* _Task requirements_: The reply should hold every line of the data, unchanged and complete.

(Stored data entries)
■ ■ ■

r²SCAN run on cubic gallium monoarsenide (F4̄3m, #216), S substituting for As at the Ga core of a 90° Shockley partial, Burgers vector 1/6⟨112⟩, line along ⟨110⟩, glide plane (111), core structure: glide set, with the double-period reconstruction, one defect per 16.0 Å of line finished: distance from S to its nearest atom (at the core, charge +1) = 2.41 Å, Löwdin charge of S (at the core, charge +1) = -0.11 e, distance of its best site from the core's centre (charge +1) = 4.3 Å, excess Voronoi volume of its best site in the clean core (charge +1) = -2.8 %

At the r²SCAN level, LiNi5Si2 (R-3m) shows a density ρ of 7.14 g cm⁻³, an energy relative to competing phases of 29 meV atom⁻¹, a cohesive energy Ec of 4.70 eV/atom and a total DOS at the Fermi energy of 0.59 per eV per atom.
According to r²SCAN, Cs2NaP (P63/mmc) has a density ρ of 3.38 g cm⁻³, an energy relative to competing phases of 1 meV atom⁻¹ and a cohesive energy Ec of 1.82 eV/atom.
According to r2SCAN linear response, CoPd2 (Immm) (transition: Curie) has a θCW (linear response) of 1034 K, a linear-response magnon bandwidth W of 264 meV and a spin-wave stiffness D from linear response of 704 meV Å².
According to r2SCAN+D4, MoSeS (R-3m) has a density ρ of 5.91 g cm⁻³ and an energy relative to competing phases of 10 meV atom⁻¹.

■ ■ ■

* _Answer to the problem_:
r²SCAN run on cubic gallium monoarsenide (F4̄3m, #216), S substituting for As at the Ga core of a 90° Shockley partial, Burgers vector 1/6⟨112⟩, line along ⟨110⟩, glide plane (111), core structure: glide set, with the double-period reconstruction, one defect per 16.0 Å of line finished: distance from S to its nearest atom (at the core, charge +1) = 2.41 Å, Löwdin charge of S (at the core, charge +1) = -0.11 e, distance of its best site from the core's centre (charge +1) = 4.3 Å, excess Voronoi volume of its best site in the clean core (charge +1) = -2.8 %

At the r²SCAN level, LiNi5Si2 (R-3m) shows a density ρ of 7.14 g cm⁻³, an energy relative to competing phases of 29 meV atom⁻¹, a cohesive energy Ec of 4.70 eV/atom and a total DOS at the Fermi energy of 0.59 per eV per atom.
According to r²SCAN, Cs2NaP (P63/mmc) has a density ρ of 3.38 g cm⁻³, an energy relative to competing phases of 1 meV atom⁻¹ and a cohesive energy Ec of 1.82 eV/atom.
According to r2SCAN linear response, CoPd2 (Immm) (transition: Curie) has a θCW (linear response) of 1034 K, a linear-response magnon bandwidth W of 264 meV and a spin-wave stiffness D from linear response of 704 meV Å².
According to r2SCAN+D4, MoSeS (R-3m) has a density ρ of 5.91 g cm⁻³ and an energy relative to competing phases of 10 meV atom⁻¹.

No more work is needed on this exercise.